_WHAT TO DO_
Below are lines of data; restate word for word those running from the line containing "C 23.112 7.278 4.616" to the line containing "Si 16.044 12.932 4.622", inclusive, and no others.

Stored data:
•••

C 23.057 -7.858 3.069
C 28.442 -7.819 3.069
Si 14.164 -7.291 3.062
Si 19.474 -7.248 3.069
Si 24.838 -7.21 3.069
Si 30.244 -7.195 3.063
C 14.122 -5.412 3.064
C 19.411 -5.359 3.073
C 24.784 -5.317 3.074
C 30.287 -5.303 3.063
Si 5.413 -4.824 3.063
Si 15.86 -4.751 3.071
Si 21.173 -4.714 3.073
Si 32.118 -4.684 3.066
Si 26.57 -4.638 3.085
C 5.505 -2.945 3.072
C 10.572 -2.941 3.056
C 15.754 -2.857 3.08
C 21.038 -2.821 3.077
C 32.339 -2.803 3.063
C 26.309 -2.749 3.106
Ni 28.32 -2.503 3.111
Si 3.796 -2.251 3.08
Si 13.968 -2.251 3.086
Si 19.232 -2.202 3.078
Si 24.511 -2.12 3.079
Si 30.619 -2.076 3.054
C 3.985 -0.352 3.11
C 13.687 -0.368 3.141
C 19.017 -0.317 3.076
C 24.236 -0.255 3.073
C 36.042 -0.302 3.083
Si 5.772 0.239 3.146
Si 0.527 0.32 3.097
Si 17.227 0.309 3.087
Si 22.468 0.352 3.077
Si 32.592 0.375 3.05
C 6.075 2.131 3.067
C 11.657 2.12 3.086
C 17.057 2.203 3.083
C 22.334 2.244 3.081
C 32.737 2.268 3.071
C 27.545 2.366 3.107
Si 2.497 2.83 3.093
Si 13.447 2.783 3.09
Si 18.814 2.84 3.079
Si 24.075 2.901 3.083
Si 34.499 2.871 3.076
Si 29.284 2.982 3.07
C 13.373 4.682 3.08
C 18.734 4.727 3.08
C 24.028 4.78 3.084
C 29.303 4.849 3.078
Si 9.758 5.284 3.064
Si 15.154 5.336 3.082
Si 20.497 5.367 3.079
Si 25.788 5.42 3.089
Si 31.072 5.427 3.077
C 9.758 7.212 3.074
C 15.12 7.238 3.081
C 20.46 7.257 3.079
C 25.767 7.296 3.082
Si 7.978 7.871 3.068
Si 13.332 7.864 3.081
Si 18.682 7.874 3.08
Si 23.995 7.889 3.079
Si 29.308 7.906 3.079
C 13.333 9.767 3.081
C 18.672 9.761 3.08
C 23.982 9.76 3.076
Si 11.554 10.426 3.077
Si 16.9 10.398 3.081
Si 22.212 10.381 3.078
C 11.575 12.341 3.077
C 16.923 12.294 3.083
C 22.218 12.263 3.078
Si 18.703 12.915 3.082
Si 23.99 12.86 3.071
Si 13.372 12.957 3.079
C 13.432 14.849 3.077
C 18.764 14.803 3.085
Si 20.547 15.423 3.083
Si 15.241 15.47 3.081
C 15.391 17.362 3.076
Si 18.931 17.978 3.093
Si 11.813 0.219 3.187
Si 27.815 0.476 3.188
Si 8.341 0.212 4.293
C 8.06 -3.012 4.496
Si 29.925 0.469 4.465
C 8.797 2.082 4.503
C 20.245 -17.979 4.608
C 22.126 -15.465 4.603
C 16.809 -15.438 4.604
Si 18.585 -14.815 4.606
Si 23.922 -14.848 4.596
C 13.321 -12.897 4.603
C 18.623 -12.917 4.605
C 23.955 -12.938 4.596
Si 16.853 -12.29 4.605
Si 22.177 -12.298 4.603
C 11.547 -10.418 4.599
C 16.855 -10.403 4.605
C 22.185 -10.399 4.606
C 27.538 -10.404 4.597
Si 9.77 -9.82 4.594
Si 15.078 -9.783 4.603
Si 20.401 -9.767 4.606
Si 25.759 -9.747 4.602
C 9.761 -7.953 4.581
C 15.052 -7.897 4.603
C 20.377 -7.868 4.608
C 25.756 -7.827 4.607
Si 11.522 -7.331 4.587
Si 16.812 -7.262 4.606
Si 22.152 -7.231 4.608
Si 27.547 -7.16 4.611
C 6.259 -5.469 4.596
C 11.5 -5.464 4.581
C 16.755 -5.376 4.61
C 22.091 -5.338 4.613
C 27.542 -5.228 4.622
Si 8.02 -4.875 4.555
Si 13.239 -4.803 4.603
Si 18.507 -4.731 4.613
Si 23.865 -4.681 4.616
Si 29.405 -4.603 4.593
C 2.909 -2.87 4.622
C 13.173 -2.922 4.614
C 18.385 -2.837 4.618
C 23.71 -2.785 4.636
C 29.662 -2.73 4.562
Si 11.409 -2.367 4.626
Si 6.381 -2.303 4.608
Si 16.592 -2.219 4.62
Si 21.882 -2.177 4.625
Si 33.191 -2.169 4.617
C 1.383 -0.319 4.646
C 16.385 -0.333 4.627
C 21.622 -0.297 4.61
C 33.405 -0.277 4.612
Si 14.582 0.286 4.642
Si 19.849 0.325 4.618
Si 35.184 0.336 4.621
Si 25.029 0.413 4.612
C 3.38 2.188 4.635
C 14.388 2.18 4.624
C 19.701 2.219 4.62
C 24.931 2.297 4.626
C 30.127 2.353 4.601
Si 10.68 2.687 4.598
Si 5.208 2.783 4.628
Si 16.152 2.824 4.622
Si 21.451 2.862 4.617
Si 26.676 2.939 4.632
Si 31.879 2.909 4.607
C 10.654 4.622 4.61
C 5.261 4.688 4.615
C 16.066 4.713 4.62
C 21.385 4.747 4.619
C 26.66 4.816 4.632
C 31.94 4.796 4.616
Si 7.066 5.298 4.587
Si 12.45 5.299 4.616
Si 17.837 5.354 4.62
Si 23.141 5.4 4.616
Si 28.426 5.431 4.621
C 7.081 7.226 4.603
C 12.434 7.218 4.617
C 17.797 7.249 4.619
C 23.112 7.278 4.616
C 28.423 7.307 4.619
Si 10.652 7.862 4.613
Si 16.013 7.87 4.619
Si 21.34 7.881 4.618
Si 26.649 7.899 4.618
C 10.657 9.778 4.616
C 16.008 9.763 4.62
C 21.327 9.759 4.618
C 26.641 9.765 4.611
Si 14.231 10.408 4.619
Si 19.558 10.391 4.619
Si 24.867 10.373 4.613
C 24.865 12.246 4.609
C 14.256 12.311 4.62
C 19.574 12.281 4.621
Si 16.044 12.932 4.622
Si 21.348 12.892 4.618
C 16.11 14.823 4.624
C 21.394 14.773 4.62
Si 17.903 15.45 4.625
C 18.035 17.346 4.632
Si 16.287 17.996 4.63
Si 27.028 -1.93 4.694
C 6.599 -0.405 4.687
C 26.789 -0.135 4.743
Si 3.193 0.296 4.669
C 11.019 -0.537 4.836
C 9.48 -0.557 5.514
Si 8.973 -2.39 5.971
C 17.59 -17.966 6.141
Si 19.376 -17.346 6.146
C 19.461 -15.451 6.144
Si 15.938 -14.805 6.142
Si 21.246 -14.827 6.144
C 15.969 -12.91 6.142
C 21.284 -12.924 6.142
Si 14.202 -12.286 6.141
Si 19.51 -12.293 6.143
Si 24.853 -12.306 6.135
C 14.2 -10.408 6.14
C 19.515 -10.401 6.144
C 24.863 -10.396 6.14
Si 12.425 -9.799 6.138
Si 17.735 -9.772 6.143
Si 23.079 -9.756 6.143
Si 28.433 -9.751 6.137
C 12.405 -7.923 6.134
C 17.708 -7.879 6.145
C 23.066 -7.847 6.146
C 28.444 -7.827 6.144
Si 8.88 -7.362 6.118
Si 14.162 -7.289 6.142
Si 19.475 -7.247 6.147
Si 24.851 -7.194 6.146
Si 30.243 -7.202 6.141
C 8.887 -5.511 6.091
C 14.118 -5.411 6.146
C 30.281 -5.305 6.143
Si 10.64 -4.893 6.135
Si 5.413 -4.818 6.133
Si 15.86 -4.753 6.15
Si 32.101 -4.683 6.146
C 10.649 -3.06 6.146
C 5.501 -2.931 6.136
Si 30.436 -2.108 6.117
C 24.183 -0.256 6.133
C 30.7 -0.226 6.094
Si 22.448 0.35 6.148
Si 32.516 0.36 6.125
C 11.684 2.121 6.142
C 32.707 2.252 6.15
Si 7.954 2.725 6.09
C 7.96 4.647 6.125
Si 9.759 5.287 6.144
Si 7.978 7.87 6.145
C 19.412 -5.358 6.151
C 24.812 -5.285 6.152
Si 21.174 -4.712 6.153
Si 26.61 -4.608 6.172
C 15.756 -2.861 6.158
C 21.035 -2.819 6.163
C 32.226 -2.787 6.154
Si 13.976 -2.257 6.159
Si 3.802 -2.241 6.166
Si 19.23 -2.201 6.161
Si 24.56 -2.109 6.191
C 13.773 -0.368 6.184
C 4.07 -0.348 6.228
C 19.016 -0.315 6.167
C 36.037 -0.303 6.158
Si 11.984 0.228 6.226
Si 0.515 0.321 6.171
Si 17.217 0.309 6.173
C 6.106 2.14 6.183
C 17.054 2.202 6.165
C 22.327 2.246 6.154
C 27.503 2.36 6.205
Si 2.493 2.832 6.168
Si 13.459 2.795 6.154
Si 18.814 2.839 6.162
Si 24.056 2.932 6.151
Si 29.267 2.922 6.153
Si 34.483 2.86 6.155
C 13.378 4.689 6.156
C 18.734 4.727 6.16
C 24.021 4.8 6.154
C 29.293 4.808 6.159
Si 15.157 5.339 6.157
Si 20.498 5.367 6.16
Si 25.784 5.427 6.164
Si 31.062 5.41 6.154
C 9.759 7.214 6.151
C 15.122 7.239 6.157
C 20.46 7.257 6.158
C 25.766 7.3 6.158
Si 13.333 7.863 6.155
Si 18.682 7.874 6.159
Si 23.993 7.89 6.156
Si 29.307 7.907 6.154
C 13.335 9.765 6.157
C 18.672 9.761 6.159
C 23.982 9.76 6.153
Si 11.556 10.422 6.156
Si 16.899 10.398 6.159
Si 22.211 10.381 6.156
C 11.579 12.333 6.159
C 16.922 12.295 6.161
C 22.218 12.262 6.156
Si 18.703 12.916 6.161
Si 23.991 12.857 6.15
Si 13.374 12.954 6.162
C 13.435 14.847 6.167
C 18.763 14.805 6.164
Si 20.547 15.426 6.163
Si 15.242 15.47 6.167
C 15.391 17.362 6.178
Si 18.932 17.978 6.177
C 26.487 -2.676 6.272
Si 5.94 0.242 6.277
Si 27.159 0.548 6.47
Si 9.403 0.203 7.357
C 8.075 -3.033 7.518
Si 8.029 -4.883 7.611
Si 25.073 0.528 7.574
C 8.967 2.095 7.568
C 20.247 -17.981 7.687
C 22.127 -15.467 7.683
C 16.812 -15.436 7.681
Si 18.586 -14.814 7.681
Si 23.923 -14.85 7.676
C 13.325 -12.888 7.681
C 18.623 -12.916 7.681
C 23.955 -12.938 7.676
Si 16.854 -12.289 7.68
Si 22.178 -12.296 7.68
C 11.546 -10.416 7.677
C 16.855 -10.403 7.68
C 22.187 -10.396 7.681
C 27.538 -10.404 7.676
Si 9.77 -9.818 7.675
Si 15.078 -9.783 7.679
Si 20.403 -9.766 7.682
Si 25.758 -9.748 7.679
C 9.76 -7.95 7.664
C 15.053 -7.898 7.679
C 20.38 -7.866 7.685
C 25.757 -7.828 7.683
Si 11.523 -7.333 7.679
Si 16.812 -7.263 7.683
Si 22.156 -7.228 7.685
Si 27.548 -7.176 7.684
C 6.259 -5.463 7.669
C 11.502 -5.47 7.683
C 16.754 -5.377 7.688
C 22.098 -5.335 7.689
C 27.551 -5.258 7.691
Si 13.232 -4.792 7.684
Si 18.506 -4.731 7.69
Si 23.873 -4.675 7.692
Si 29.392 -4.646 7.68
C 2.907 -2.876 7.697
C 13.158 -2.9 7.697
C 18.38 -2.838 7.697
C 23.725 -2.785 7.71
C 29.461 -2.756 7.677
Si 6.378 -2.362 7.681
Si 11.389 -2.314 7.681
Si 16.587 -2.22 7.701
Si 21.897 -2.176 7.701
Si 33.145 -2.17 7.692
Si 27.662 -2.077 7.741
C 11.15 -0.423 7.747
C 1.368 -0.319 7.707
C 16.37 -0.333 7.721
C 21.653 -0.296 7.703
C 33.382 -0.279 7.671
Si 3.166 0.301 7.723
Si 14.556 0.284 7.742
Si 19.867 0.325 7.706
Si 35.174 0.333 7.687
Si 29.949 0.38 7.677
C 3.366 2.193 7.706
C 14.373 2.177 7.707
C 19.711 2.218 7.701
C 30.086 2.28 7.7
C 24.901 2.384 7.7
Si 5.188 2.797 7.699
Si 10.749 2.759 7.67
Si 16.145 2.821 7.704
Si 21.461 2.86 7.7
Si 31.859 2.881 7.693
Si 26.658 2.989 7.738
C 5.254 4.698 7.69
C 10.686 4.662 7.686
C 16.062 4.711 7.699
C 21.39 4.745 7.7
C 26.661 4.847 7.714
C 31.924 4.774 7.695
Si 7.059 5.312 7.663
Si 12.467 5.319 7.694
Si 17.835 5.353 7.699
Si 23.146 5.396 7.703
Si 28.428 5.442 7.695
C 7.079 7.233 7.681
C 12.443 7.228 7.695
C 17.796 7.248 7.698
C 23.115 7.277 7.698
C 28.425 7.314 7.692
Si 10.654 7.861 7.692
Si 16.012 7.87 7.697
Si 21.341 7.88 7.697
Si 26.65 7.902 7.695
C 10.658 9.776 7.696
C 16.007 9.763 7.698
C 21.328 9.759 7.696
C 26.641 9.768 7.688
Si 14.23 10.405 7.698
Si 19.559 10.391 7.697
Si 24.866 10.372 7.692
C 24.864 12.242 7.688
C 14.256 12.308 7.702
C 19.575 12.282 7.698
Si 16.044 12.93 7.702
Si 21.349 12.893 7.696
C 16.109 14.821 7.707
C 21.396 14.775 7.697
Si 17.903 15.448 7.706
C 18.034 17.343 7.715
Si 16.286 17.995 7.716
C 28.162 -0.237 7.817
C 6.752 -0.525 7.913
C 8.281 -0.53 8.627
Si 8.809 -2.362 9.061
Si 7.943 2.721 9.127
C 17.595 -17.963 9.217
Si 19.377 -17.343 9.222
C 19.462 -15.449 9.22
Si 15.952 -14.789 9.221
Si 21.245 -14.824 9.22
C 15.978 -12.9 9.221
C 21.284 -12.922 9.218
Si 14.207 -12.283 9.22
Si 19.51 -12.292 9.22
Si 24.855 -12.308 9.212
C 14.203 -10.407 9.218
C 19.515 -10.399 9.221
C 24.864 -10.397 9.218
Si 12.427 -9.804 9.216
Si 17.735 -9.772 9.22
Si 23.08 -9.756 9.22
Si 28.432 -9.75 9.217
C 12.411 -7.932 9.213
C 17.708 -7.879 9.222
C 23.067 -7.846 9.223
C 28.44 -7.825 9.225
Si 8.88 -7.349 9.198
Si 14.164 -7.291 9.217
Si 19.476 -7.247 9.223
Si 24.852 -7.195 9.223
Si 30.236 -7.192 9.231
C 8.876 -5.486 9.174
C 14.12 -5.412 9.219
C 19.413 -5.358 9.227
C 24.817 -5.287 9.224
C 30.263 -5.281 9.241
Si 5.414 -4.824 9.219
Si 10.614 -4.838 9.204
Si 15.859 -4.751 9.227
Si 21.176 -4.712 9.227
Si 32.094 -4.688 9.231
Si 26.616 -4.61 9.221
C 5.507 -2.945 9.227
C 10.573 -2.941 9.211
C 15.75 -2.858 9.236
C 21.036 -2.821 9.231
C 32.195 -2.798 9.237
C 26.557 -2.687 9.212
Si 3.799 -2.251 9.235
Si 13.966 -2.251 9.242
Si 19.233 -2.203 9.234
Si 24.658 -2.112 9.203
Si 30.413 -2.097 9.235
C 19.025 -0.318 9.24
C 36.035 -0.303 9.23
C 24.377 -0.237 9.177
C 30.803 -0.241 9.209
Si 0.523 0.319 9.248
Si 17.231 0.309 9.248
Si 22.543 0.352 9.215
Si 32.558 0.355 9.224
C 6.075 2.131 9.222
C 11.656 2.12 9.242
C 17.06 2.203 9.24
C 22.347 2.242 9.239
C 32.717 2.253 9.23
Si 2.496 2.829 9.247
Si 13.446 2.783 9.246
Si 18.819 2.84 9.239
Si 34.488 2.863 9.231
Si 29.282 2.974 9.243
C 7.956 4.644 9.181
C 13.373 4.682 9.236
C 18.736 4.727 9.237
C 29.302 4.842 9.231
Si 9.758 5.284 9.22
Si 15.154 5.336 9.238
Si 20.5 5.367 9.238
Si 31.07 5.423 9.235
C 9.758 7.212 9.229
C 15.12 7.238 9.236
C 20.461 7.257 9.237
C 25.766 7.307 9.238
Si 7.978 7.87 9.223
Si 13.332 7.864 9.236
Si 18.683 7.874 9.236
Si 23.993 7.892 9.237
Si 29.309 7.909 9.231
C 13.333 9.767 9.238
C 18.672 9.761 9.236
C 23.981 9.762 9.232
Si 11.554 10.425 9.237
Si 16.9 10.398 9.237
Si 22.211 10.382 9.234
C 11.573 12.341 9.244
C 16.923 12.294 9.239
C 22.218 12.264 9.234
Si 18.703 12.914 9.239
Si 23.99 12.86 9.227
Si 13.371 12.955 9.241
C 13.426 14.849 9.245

•••

_WORKED SOLUTION_
C 23.112 7.278 4.616
C 28.423 7.307 4.619
Si 10.652 7.862 4.613
Si 16.013 7.87 4.619
Si 21.34 7.881 4.618
Si 26.649 7.899 4.618
C 10.657 9.778 4.616
C 16.008 9.763 4.62
C 21.327 9.759 4.618
C 26.641 9.765 4.611
Si 14.231 10.408 4.619
Si 19.558 10.391 4.619
Si 24.867 10.373 4.613
C 24.865 12.246 4.609
C 14.256 12.311 4.62
C 19.574 12.281 4.621
Si 16.044 12.932 4.622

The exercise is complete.